> _PROBLEM DESCRIPTION_:
Look in the material below for the line holding "Ga3 Ni1 Rh2". Set it down exactly, with each later line up to and including the line holding "At the PBEsol".

--- SOURCE DATA Enclosed Below ---

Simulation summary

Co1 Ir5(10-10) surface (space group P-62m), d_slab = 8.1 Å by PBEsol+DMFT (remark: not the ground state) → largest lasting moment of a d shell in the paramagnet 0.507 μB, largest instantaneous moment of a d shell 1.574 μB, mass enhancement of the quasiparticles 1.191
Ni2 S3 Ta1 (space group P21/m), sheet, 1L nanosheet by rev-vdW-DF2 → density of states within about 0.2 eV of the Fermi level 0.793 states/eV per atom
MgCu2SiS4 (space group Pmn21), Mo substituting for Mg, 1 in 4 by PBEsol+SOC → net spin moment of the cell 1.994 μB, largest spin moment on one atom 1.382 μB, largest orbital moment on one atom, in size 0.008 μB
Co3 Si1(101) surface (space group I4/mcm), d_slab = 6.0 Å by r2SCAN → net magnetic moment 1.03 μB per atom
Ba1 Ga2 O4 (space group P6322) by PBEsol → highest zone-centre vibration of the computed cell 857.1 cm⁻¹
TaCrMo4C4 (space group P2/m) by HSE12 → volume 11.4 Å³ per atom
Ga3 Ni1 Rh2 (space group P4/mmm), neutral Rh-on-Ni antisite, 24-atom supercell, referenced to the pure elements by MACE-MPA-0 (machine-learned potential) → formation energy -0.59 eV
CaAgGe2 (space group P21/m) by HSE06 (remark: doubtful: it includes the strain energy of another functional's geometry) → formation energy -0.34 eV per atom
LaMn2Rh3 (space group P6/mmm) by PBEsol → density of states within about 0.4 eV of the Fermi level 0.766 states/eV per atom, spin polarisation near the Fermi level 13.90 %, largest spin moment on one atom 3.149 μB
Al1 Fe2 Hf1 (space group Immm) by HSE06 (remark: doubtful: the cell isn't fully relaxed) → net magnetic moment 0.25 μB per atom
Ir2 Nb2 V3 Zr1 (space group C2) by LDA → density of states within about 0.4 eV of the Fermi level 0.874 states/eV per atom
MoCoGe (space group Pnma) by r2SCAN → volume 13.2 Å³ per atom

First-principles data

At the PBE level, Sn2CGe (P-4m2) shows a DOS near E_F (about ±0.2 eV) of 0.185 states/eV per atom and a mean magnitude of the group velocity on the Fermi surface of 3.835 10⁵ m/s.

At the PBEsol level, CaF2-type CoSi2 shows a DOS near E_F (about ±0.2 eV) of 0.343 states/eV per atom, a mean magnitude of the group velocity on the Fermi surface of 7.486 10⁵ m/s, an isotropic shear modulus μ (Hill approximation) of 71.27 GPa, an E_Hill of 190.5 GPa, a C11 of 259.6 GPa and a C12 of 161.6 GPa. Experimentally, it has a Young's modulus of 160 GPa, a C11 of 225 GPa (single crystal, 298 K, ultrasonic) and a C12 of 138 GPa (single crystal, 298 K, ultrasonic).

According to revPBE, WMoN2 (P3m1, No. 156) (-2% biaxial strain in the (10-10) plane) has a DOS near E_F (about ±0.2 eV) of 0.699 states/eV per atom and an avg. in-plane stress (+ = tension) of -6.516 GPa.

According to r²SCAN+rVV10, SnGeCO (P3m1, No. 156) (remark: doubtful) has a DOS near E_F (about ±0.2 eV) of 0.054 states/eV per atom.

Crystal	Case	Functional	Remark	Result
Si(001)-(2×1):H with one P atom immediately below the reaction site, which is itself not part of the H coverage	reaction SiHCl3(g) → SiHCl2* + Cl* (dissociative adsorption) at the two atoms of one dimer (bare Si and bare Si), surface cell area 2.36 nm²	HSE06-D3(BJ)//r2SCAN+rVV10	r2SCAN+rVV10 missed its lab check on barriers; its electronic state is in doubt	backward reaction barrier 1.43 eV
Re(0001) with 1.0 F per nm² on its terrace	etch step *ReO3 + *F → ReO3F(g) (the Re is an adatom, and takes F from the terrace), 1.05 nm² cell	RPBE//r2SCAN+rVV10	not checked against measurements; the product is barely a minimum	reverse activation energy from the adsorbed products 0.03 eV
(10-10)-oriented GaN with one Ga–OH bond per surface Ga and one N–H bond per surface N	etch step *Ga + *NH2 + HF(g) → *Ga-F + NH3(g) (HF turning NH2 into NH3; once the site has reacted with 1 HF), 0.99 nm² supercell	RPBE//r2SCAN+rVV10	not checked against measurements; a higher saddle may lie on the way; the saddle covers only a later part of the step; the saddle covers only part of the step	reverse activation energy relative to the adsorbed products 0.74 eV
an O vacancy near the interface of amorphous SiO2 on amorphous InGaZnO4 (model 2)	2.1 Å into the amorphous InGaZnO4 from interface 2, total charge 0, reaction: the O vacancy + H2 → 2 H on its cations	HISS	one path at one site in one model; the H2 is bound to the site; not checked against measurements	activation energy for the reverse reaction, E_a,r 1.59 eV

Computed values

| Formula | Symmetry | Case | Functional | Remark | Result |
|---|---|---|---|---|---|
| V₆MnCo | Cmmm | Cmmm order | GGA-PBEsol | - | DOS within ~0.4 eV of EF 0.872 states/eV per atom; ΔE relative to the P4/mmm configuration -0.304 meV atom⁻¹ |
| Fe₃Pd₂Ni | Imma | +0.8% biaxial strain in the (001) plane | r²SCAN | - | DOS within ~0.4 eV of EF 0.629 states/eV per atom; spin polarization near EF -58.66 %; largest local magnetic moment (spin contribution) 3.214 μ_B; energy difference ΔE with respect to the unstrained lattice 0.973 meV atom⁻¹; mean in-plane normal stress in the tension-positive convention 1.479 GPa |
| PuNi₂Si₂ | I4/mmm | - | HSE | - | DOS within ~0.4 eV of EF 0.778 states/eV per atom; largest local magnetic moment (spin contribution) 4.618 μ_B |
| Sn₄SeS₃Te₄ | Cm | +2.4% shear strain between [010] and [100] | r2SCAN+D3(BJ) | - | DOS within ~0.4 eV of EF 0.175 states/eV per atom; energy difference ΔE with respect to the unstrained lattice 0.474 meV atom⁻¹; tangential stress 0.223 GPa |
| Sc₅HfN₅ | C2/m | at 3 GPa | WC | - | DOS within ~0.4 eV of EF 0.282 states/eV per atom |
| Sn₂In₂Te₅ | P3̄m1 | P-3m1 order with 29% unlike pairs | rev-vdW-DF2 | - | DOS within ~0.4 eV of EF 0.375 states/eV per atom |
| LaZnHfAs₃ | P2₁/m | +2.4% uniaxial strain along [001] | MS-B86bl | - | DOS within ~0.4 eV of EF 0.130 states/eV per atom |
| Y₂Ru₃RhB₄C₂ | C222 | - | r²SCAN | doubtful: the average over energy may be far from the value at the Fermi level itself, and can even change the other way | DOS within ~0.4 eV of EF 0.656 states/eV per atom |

--- End of Enclosed SOURCE DATA ---

> _RESPONSE BELOW_:
Ga3 Ni1 Rh2 (space group P4/mmm), neutral Rh-on-Ni antisite, 24-atom supercell, referenced to the pure elements by MACE-MPA-0 (machine-learned potential) → formation energy -0.59 eV
CaAgGe2 (space group P21/m) by HSE06 (remark: doubtful: it includes the strain energy of another functional's geometry) → formation energy -0.34 eV per atom
LaMn2Rh3 (space group P6/mmm) by PBEsol → density of states within about 0.4 eV of the Fermi level 0.766 states/eV per atom, spin polarisation near the Fermi level 13.90 %, largest spin moment on one atom 3.149 μB
Al1 Fe2 Hf1 (space group Immm) by HSE06 (remark: doubtful: the cell isn't fully relaxed) → net magnetic moment 0.25 μB per atom
Ir2 Nb2 V3 Zr1 (space group C2) by LDA → density of states within about 0.4 eV of the Fermi level 0.874 states/eV per atom
MoCoGe (space group Pnma) by r2SCAN → volume 13.2 Å³ per atom

First-principles data

At the PBE level, Sn2CGe (P-4m2) shows a DOS near E_F (about ±0.2 eV) of 0.185 states/eV per atom and a mean magnitude of the group velocity on the Fermi surface of 3.835 10⁵ m/s.

At the PBEsol level, CaF2-type CoSi2 shows a DOS near E_F (about ±0.2 eV) of 0.343 states/eV per atom, a mean magnitude of the group velocity on the Fermi surface of 7.486 10⁵ m/s, an isotropic shear modulus μ (Hill approximation) of 71.27 GPa, an E_Hill of 190.5 GPa, a C11 of 259.6 GPa and a C12 of 161.6 GPa. Experimentally, it has a Young's modulus of 160 GPa, a C11 of 225 GPa (single crystal, 298 K, ultrasonic) and a C12 of 138 GPa (single crystal, 298 K, ultrasonic).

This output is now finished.